### WORK INSTRUCTIONS
Extract every line of the material that holds the string "check".

————————

Estimates for ideal, clean interfaces

crystal, theory, remark, interfacial work of separation [J m⁻²]
Sr₂Ta₂O₇ (010) covered by trigonal Si₃N₄ (10-10), ML-predicted r²SCAN+rVV10, -, 1.86
Ba(110) on Ta-ended Ta2B(001) (CuAl2 structure), ML-predicted r²SCAN+rVV10, "this method has passed no lab check, and failed one on pairs that react", 1.91
Ti₂O (10-10) covered by HfN (100), ML-predicted r²SCAN+rVV10, -, 2.97
TaB (001) covered by Zr₂Ni (101), ML-predicted r²SCAN+rVV10, -, 4.77
Ta₃AlC₂ (0001) covered by HfRu (110), ML-predicted r²SCAN+rVV10, -, 4.7
MgWO₄ (010) covered by PtO₂ (010), ML-predicted r²SCAN+rVV10, -, 0.71
CuGaSe₂ (110) covered by NiSi₂ (110), ML-predicted r²SCAN+rVV10, this method failed a lab check: work of separation, 1.24
interface between Ir (111) and BaF₂ (111), ML-predicted r²SCAN+rVV10, this method failed a lab check: a work of adhesion's change between two substrates, 0.59
NdCd (110) covered by NbRu (101), ML-predicted r²SCAN+rVV10, -, 2.98
P21/m Ir4Si5(100) on I4/mcm CoSn2(100), ML-predicted r²SCAN+rVV10, -, 2.09
Pm-3n Nb3Ge(100) on Pm-3m LaPb3(111), ML-predicted r²SCAN+rVV10, -, 2.21
TiRu (110) covered by NiSb (0001), ML-predicted r²SCAN+rVV10, -, 3.98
Estimates for ideal, clean interfaces

{"formula": "P-3m1 Ag2F(10-10) on Pm-3m CuAu3(110)", "xc": "ML-estimated r2SCAN+rVV10", "separation work [J m⁻²]": 1.78}
{"formula": "P4/nmm LaOCl(001) on R-3m RbLaSe2(10-14)", "xc": "ML-estimated r2SCAN+rVV10", "separation work [J m⁻²]": 0.31}
{"formula": "Cmcm ScGe2(021) on R-3m PtCoO2(01-12)", "xc": "ML-estimated r2SCAN+rVV10", "separation work [J m⁻²]": 2.09}
{"formula": "TaRu(101) on top of Cu(100)", "xc": "ML-estimated r2SCAN+rVV10", "separation work [J m⁻²]": 4.02}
Estimates for ideal, clean interfaces

Calculations on a Fe3Al(100)/HoAs(100) junction with ML-estimated r2SCAN+rVV10 yield an interfacial work of separation of 2.79 J/m².

With ML-estimated r2SCAN+rVV10, we obtain for Im-3m Mo(110) on P-3m1 MgBr2(0001) (remark: this method failed a lab check: work of separation) an interfacial work of separation of 0.34 J/m².

Calculations on a Mo(100)/KZnF3(110) junction with ML-estimated r2SCAN+rVV10 (remark: this method failed a lab check: work of separation) yield an interfacial work of separation of 1.57 J/m².

With ML-estimated r2SCAN+rVV10, we obtain for a VH2(111)/CaF2(111) junction (remark: this method failed a lab check: work of separation) an interfacial work of separation of 0.42 J/m².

————————

### ANSWER BELOW
Ba(110) on Ta-ended Ta2B(001) (CuAl2 structure), ML-predicted r²SCAN+rVV10, "this method has passed no lab check, and failed one on pairs that react", 1.91
CuGaSe₂ (110) covered by NiSi₂ (110), ML-predicted r²SCAN+rVV10, this method failed a lab check: work of separation, 1.24
interface between Ir (111) and BaF₂ (111), ML-predicted r²SCAN+rVV10, this method failed a lab check: a work of adhesion's change between two substrates, 0.59
With ML-estimated r2SCAN+rVV10, we obtain for Im-3m Mo(110) on P-3m1 MgBr2(0001) (remark: this method failed a lab check: work of separation) an interfacial work of separation of 0.34 J/m².
Calculations on a Mo(100)/KZnF3(110) junction with ML-estimated r2SCAN+rVV10 (remark: this method failed a lab check: work of separation) yield an interfacial work of separation of 1.57 J/m².
With ML-estimated r2SCAN+rVV10, we obtain for a VH2(111)/CaF2(111) junction (remark: this method failed a lab check: work of separation) an interfacial work of separation of 0.42 J/m².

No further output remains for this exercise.